* [WHAT THE TASK ASKS] Please give back word for word the lines of the material below between the line containing "N 3.157 6.697 7.744" and the line containing "N 0.571 6.876 3.331", inclusive.

* [DATA LISTING]
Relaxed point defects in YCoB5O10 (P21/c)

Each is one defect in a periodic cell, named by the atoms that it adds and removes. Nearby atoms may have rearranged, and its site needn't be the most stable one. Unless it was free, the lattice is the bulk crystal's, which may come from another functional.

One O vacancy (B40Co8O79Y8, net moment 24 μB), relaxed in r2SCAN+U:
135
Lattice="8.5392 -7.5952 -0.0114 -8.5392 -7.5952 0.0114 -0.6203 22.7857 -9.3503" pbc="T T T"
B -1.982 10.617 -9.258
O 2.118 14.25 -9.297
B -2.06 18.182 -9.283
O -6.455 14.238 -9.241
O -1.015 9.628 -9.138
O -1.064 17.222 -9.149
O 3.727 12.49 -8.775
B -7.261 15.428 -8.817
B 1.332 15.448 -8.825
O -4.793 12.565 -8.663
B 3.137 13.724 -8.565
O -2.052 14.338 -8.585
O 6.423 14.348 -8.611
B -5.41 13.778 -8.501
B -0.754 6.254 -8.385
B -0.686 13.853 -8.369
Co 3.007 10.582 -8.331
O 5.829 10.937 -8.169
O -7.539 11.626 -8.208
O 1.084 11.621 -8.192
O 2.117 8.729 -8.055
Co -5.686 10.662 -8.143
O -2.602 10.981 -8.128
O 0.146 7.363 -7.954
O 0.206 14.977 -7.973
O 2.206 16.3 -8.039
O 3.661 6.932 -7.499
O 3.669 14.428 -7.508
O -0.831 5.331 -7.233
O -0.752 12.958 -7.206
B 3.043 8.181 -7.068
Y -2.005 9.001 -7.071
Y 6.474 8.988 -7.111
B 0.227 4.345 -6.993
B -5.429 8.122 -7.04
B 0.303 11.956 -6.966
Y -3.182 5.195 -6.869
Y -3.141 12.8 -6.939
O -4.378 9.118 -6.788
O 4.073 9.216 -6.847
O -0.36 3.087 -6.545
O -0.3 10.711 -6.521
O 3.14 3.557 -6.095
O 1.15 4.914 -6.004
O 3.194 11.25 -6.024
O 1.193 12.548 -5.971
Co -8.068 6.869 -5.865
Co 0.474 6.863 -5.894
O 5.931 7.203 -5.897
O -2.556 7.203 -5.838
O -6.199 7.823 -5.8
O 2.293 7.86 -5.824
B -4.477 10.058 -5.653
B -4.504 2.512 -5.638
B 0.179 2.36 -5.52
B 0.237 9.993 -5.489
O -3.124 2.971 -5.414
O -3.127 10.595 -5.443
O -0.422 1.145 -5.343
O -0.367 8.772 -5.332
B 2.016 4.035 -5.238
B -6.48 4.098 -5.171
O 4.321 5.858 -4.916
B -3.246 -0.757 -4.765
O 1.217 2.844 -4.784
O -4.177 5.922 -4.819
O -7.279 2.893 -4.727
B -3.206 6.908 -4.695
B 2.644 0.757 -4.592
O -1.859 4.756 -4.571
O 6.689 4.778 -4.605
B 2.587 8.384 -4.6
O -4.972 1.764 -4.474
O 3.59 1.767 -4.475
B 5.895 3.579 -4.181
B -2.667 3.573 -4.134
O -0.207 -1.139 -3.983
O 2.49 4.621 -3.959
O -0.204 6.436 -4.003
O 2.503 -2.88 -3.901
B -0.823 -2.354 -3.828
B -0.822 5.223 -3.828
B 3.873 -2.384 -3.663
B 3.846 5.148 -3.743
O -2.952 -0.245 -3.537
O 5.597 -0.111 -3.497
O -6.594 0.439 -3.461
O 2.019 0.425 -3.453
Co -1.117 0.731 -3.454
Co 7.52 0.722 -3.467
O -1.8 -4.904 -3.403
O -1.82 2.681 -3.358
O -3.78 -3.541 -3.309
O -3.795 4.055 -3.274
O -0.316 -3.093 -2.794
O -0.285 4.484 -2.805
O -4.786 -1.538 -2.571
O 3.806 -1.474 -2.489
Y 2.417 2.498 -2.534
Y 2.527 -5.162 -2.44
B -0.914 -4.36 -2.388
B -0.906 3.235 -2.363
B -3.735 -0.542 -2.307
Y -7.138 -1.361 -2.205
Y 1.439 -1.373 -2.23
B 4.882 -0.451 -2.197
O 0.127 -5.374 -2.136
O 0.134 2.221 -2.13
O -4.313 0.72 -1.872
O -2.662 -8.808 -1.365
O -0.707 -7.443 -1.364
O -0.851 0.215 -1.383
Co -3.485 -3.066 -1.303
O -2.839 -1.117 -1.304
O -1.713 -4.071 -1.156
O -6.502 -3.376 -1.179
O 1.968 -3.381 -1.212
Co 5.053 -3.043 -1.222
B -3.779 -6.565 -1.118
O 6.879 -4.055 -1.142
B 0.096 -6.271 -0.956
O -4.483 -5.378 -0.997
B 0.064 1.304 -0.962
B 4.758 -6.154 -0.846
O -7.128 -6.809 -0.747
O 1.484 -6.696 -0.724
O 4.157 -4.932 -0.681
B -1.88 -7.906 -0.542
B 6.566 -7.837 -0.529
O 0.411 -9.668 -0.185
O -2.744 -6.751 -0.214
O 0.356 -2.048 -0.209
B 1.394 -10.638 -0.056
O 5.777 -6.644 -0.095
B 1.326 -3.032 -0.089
* * *
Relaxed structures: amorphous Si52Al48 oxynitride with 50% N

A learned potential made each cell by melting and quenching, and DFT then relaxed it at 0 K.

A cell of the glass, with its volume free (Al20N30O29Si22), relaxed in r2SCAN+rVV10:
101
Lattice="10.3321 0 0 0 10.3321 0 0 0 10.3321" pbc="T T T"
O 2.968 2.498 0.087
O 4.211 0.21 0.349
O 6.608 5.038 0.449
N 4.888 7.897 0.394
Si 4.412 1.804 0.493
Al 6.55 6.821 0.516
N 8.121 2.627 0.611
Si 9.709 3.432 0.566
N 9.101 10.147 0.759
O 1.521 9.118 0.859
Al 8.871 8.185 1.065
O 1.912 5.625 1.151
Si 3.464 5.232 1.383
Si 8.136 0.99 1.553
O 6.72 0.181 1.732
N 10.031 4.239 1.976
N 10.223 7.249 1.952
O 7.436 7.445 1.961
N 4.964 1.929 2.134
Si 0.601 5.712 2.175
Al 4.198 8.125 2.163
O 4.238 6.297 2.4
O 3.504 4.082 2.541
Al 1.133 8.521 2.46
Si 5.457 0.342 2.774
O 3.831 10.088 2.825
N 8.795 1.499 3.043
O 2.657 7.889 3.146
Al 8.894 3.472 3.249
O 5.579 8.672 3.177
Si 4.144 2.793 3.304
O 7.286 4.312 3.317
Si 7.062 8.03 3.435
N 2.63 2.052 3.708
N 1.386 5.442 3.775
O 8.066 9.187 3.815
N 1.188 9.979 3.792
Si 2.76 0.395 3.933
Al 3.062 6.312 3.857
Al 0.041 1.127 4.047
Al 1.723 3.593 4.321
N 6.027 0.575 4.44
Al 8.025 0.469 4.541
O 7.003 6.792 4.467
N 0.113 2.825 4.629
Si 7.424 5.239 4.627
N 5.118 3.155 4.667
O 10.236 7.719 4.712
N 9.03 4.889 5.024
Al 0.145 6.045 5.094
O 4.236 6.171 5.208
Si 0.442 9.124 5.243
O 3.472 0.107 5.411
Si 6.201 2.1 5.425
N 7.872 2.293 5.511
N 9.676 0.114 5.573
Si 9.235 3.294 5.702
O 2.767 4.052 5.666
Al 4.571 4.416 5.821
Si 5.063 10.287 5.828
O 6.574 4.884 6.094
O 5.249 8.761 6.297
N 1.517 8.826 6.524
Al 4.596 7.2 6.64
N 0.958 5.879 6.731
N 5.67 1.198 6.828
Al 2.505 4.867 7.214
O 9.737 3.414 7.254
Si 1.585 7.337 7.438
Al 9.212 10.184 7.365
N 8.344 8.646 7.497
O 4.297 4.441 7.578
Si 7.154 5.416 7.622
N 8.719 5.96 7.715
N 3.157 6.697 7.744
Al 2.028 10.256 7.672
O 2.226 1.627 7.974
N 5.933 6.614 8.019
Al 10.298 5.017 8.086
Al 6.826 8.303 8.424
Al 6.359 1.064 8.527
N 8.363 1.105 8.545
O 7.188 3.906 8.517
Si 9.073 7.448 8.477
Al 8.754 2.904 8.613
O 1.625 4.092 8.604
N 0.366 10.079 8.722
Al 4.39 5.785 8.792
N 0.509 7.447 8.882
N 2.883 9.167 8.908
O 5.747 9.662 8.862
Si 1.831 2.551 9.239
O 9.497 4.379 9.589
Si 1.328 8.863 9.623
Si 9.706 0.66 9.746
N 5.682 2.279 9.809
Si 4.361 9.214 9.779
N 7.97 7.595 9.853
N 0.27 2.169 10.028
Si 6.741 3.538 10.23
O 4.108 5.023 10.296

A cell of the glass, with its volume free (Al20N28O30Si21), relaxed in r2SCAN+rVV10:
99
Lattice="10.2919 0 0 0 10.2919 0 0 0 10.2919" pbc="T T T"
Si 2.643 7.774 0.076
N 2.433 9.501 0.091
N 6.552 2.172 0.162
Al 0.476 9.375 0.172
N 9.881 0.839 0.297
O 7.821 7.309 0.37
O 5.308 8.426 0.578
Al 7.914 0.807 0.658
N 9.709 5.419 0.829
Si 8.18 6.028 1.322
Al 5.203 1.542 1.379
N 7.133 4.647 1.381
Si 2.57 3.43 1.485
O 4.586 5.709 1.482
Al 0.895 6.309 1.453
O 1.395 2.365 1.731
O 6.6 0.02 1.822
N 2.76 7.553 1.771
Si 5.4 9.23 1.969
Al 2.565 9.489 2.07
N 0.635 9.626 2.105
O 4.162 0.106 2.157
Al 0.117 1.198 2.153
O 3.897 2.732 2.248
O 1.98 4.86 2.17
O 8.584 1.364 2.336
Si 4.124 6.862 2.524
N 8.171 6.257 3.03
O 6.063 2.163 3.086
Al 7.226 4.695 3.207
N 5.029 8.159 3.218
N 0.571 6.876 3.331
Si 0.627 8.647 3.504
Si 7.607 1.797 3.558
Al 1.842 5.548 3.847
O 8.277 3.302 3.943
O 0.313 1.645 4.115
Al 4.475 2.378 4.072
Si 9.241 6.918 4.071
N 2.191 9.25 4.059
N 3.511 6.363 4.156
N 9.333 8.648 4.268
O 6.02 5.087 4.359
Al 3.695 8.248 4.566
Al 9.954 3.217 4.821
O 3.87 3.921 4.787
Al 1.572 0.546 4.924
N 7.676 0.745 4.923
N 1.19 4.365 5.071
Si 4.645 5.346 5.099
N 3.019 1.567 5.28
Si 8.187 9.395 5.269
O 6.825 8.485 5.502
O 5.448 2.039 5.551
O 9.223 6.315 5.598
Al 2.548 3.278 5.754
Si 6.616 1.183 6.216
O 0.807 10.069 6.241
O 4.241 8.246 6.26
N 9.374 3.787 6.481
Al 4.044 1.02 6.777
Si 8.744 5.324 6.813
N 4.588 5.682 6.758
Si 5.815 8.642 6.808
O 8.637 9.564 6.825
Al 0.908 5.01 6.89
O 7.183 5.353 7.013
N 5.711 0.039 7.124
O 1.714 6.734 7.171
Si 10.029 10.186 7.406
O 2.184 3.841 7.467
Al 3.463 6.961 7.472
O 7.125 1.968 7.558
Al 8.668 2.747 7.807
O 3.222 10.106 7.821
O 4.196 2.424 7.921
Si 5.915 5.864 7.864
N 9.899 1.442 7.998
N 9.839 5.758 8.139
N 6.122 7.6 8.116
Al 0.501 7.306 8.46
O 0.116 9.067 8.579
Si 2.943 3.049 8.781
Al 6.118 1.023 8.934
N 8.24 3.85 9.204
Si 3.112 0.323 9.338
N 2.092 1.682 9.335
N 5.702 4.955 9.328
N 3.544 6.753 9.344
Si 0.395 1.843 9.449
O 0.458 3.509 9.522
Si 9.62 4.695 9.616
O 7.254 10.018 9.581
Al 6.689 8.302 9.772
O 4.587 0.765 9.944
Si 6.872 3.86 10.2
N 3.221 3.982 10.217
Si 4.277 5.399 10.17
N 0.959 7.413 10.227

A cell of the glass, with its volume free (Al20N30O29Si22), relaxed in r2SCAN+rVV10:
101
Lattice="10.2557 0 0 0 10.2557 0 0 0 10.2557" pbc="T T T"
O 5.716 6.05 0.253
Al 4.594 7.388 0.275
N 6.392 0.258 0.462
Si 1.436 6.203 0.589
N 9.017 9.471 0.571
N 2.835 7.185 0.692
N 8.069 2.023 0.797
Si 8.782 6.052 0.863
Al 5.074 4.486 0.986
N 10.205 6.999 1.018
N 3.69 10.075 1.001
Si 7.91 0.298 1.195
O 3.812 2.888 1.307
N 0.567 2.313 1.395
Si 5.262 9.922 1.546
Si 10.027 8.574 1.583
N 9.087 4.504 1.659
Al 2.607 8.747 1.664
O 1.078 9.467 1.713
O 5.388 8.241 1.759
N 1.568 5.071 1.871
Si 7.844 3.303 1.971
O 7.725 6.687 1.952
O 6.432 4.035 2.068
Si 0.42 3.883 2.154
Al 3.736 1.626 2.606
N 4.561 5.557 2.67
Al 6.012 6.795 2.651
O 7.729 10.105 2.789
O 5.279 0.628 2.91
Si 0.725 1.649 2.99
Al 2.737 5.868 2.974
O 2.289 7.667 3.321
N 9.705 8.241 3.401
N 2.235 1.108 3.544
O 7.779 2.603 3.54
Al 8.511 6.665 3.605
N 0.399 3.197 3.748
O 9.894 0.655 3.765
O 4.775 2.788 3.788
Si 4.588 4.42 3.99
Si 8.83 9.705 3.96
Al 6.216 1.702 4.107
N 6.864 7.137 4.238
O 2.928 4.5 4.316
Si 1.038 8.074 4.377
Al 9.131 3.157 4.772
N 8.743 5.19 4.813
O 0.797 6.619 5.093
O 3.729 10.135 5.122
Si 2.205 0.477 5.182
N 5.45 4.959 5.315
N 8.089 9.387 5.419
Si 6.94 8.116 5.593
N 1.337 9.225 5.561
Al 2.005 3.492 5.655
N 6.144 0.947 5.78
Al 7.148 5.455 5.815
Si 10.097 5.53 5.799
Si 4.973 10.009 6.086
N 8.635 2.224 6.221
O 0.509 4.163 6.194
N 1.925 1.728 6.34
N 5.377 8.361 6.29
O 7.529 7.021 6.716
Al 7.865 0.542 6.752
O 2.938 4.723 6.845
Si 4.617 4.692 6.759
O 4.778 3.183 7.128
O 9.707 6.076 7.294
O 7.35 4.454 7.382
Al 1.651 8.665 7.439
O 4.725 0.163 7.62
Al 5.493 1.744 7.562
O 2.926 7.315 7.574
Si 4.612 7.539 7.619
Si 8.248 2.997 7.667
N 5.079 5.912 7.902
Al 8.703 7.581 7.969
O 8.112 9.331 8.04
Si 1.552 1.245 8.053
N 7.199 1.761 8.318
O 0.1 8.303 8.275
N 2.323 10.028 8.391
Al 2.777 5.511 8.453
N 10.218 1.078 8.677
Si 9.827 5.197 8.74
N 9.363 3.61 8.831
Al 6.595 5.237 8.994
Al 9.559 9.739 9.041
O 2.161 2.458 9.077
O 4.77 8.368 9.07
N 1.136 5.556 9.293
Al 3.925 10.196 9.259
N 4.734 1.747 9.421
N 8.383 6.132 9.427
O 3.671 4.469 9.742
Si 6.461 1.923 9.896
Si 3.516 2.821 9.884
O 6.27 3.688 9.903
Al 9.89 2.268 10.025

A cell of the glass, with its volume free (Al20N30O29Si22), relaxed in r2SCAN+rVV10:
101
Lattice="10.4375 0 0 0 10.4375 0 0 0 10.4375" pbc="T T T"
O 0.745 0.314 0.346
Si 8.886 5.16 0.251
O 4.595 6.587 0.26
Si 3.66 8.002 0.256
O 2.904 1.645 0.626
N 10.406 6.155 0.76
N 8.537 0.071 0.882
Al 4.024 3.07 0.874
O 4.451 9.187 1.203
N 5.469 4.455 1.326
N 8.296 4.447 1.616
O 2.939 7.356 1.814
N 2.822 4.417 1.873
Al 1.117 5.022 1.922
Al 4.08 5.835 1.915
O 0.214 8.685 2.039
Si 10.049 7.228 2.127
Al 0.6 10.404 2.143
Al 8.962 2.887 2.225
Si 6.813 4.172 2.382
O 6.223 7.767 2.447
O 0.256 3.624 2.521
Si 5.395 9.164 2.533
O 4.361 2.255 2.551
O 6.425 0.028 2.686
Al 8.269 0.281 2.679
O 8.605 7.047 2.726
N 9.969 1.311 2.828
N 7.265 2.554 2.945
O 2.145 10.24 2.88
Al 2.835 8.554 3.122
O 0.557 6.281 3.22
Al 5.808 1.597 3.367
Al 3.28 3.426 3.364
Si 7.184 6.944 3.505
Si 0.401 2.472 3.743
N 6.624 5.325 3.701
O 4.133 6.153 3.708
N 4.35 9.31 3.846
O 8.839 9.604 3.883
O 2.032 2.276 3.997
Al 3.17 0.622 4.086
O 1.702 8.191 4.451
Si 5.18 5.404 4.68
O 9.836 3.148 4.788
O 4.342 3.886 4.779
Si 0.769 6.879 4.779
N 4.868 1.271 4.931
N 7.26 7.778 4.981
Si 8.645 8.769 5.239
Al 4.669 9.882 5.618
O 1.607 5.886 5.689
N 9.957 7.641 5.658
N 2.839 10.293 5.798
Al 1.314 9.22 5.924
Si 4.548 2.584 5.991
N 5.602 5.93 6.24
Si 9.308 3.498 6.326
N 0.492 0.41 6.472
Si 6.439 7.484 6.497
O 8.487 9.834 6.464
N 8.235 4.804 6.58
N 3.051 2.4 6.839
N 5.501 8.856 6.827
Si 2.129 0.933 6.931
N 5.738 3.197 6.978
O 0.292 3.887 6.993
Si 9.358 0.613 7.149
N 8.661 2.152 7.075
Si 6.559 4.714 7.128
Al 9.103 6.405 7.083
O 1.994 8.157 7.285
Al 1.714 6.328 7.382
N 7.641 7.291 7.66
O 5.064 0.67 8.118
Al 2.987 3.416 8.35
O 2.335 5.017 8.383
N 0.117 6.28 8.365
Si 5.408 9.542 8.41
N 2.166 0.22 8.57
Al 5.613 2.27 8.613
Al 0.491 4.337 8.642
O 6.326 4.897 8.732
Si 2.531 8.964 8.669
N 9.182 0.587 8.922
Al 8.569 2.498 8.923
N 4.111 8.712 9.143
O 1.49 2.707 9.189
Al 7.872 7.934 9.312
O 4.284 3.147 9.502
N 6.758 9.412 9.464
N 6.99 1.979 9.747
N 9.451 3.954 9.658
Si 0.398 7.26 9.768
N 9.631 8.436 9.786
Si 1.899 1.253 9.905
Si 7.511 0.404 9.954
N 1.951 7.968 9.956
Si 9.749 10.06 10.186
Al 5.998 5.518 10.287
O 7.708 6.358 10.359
...
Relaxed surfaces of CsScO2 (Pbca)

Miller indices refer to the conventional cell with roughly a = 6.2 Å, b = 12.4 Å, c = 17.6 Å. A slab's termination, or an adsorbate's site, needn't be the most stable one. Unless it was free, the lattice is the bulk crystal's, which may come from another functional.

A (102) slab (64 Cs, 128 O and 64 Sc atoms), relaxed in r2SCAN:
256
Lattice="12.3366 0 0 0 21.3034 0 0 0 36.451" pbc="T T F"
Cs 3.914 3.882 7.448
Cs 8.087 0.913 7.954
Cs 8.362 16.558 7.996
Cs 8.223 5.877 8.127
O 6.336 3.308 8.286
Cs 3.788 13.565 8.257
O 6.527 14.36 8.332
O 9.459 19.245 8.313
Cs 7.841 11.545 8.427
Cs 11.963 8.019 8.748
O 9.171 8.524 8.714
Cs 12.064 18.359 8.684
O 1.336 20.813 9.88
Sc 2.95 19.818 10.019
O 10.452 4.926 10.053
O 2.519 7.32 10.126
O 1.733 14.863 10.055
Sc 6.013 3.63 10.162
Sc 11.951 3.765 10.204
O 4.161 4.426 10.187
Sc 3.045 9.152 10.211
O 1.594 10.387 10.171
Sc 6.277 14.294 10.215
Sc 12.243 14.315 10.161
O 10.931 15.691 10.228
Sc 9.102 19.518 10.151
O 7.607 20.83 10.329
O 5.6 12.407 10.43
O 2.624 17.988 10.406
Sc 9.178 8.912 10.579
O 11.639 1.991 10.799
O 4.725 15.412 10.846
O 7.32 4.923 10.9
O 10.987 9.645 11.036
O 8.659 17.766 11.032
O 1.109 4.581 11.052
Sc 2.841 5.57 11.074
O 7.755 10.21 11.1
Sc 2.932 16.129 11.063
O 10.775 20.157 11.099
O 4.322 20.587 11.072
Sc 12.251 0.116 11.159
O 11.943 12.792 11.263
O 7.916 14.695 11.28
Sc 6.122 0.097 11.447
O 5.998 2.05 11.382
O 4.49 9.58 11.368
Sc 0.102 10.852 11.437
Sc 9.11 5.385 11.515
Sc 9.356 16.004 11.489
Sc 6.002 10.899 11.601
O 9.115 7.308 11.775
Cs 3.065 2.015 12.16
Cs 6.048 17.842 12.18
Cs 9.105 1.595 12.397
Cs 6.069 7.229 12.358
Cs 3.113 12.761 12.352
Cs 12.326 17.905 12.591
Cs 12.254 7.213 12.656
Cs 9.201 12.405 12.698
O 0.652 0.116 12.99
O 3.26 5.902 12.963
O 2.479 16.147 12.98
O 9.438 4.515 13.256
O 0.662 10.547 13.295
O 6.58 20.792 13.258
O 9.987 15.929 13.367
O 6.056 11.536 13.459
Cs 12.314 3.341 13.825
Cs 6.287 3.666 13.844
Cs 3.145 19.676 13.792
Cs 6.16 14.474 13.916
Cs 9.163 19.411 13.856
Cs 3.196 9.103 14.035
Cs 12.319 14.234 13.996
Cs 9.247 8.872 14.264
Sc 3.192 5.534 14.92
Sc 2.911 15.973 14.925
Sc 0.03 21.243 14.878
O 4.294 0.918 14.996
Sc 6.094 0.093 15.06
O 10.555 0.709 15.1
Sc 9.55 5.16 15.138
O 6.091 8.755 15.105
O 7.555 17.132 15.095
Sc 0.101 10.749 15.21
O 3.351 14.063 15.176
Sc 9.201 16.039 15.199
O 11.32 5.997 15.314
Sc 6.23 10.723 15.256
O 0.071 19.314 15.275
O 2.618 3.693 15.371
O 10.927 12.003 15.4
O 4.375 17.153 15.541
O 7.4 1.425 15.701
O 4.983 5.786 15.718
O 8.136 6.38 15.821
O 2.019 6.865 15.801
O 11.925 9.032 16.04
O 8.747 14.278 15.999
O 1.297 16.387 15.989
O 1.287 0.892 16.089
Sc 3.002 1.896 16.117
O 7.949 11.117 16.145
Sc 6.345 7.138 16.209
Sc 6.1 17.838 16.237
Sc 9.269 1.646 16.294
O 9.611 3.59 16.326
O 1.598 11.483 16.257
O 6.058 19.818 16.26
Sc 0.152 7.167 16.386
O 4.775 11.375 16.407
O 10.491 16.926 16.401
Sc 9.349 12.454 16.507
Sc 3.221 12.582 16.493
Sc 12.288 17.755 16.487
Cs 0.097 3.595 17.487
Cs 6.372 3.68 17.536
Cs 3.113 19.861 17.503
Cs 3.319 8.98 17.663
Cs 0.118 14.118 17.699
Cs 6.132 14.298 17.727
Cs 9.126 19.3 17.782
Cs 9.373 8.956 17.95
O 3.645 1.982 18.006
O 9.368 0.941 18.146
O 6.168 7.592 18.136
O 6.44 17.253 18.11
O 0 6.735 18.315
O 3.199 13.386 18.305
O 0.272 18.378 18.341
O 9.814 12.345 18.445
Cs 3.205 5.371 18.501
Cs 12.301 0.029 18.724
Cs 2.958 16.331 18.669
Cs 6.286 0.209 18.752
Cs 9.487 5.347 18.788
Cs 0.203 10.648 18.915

* [ANSWER BOX]
N 3.157 6.697 7.744
Al 2.028 10.256 7.672
O 2.226 1.627 7.974
N 5.933 6.614 8.019
Al 10.298 5.017 8.086
Al 6.826 8.303 8.424
Al 6.359 1.064 8.527
N 8.363 1.105 8.545
O 7.188 3.906 8.517
Si 9.073 7.448 8.477
Al 8.754 2.904 8.613
O 1.625 4.092 8.604
N 0.366 10.079 8.722
Al 4.39 5.785 8.792
N 0.509 7.447 8.882
N 2.883 9.167 8.908
O 5.747 9.662 8.862
Si 1.831 2.551 9.239
O 9.497 4.379 9.589
Si 1.328 8.863 9.623
Si 9.706 0.66 9.746
N 5.682 2.279 9.809
Si 4.361 9.214 9.779
N 7.97 7.595 9.853
N 0.27 2.169 10.028
Si 6.741 3.538 10.23
O 4.108 5.023 10.296

A cell of the glass, with its volume free (Al20N28O30Si21), relaxed in r2SCAN+rVV10:
99
Lattice="10.2919 0 0 0 10.2919 0 0 0 10.2919" pbc="T T T"
Si 2.643 7.774 0.076
N 2.433 9.501 0.091
N 6.552 2.172 0.162
Al 0.476 9.375 0.172
N 9.881 0.839 0.297
O 7.821 7.309 0.37
O 5.308 8.426 0.578
Al 7.914 0.807 0.658
N 9.709 5.419 0.829
Si 8.18 6.028 1.322
Al 5.203 1.542 1.379
N 7.133 4.647 1.381
Si 2.57 3.43 1.485
O 4.586 5.709 1.482
Al 0.895 6.309 1.453
O 1.395 2.365 1.731
O 6.6 0.02 1.822
N 2.76 7.553 1.771
Si 5.4 9.23 1.969
Al 2.565 9.489 2.07
N 0.635 9.626 2.105
O 4.162 0.106 2.157
Al 0.117 1.198 2.153
O 3.897 2.732 2.248
O 1.98 4.86 2.17
O 8.584 1.364 2.336
Si 4.124 6.862 2.524
N 8.171 6.257 3.03
O 6.063 2.163 3.086
Al 7.226 4.695 3.207
N 5.029 8.159 3.218
N 0.571 6.876 3.331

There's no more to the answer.